WHAT THE TASK ASKS: Look through the data below for the line with "Calculated properties", and transcribe it exactly together with each line after it up to and including the line with "PBEsol+DMFT predicts that". Give nothing else.

MATERIAL PROVIDED:
■ ■ ■ ■

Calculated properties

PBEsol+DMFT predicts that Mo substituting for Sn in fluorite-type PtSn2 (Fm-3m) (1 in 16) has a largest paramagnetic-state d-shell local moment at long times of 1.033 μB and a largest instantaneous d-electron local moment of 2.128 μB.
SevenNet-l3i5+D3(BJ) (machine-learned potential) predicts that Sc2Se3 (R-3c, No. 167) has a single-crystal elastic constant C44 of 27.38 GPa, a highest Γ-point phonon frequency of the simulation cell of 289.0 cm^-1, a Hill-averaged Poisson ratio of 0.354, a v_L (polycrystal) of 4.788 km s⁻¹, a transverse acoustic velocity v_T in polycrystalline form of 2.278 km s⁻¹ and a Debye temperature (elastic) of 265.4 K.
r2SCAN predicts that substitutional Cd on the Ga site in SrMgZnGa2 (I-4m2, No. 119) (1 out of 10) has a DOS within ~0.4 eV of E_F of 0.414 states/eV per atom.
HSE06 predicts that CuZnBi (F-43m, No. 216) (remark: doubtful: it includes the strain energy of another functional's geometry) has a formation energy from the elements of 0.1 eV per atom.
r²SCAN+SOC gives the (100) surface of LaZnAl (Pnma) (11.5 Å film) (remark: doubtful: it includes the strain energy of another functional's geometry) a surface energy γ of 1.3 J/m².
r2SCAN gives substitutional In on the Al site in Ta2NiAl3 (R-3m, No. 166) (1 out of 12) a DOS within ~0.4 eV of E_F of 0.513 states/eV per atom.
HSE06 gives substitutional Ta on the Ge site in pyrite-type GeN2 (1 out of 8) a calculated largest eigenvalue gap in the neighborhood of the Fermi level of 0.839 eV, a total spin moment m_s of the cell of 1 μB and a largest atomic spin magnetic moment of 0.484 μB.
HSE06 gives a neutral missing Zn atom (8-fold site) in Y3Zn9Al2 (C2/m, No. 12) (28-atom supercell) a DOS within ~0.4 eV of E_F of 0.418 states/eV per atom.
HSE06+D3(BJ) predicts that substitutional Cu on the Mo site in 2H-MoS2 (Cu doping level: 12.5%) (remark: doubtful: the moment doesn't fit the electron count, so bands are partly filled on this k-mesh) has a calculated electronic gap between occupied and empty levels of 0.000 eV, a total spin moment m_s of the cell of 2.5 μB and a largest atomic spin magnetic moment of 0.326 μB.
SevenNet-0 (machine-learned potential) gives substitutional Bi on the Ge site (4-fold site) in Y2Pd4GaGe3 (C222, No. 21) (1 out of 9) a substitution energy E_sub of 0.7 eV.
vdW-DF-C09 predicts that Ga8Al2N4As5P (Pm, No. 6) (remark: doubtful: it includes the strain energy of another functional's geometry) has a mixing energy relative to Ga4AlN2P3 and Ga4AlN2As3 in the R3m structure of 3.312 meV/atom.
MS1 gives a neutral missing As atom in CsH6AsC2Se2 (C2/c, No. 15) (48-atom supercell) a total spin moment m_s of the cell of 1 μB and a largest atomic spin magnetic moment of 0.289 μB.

■ ■ ■ ■

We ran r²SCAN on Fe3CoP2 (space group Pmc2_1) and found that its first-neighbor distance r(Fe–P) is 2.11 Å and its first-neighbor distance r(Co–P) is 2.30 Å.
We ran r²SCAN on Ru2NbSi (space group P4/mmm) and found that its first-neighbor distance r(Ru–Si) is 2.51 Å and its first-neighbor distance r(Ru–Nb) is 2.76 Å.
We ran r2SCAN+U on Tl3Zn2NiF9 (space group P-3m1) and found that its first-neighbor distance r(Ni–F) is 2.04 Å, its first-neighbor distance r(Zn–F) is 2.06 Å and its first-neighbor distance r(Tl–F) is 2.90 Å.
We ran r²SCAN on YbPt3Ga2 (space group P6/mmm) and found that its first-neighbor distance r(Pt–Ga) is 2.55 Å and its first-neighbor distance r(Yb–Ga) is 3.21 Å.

■ ■ ■ ■

OUTPUT:
Calculated properties

PBEsol+DMFT predicts that Mo substituting for Sn in fluorite-type PtSn2 (Fm-3m) (1 in 16) has a largest paramagnetic-state d-shell local moment at long times of 1.033 μB and a largest instantaneous d-electron local moment of 2.128 μB.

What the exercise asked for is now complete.